### WHAT THE TASK REQUIRES
Where a line of the entries below includes the string "PBEsol", count it. Give only the resulting number.

Records contained in a dataset:
==========
First-principles data

Task: estimate the DFT-r2SCAN result for spinel Lu2MnS4.
Answer: magnetic moment per atom 0.00 μB/atom

Q: What does DFT-r2SCAN give for SrTi2Nb2O6 in No. 123?
A: The magnetic moment per atom is 0.00 μB/atom.

Q: What does r2SCAN+U give for CoF2 in P42/mnm?
A: The magnetic moment per atom is 0.00 μB/atom.

Q: What does DFT-r2SCAN give for ScTi3N4 in No. 139?
A: The magnetic moment per atom is 0.00 μB/atom.

Task: estimate the DFT-r2SCAN result for BiZrRuO6 in No. 149.
Answer: magnetic moment per atom 0.00 μB/atom

Task: estimate the r2SCAN0 result for SrDy2O4 in Pnma (remark: 4f moments left out).
Answer: magnetic moment per atom 0.00 μB/atom

Q: What does r2SCAN+rVV10 give for Hf2GaN in P63/mmc?
A: The magnetic moment per atom is 0.00 μB/atom.

Q: What does DFT-PBEsol give for Ni3Sn-type Ti3In?
A: The magnetic moment per atom is 0.00 μB/atom.

Task: estimate the r2SCAN+rVV10 result for CuAuIn2Te2Se2 in No. 5.
Answer: magnetic moment per atom 0.00 μB/atom

Task: estimate the DFT-r2SCAN result for Zr4NbC5 in No. 12.
Answer: magnetic moment per atom 0.00 μB/atom

Task: estimate the r2SCANh result for AgBiW2O8 in No. 12.
Answer: magnetic moment per atom 0.00 μB/atom

Q: What does r2SCANh give for Ga8O5(BO4)(BO3)3 in No. 8?
A: The magnetic moment per atom is 0.00 μB/atom.

Q: What does DFT-PBEsol give for MgNi4As2 in No. 136?
A: The magnetic moment per atom is 0.00 μB/atom.

Task: estimate the r2SCAN+rVV10 result for HfSe2S in No. 11.
Answer: magnetic moment per atom 0.00 μB/atom

Q: What does r2SCAN+U give for BaCo2(PO4)2·H2O in C2?
A: The magnetic moment per atom is 0.00 μB/atom.

Task: estimate the DFT-r2SCAN result for Sr9Pb3N2 in P-3m1.
Answer: magnetic moment per atom 0.06 μB/atom

Task: estimate the r2SCAN+rVV10 result for La5AgSe8 in No. 82.
Answer: magnetic moment per atom 0.00 μB/atom

Q: What does DFT-r2SCAN give for CaAl2O4 in No. 4?
A: The magnetic moment per atom is 0.00 μB/atom.

Q: What does r2SCAN+rVV10 give for Mg3ZnO4 in No. 8?
A: The magnetic moment per atom is 0.00 μB/atom.

Task: estimate the DFT-r2SCAN result for alpha-ZnP2O6 in C2/c.
Answer: magnetic moment per atom 0.00 μB/atom

Q: What does r2SCAN+rVV10 give for LiSnAs in No. 166?
A: The magnetic moment per atom is 0.00 μB/atom.

Q: What does DFT-HSE06 give for MgTiN2 in No. 141?
A: The magnetic moment per atom is 0.00 μB/atom.

Task: estimate the r2SCAN+U result for CuCdVO4 in No. 63.
Answer: magnetic moment per atom 0.00 μB/atom

Q: What does HSEsol give for La2Sn2O7 pyrochlore?
A: The magnetic moment per atom is 0.00 μB/atom.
==========
### OUTPUT
2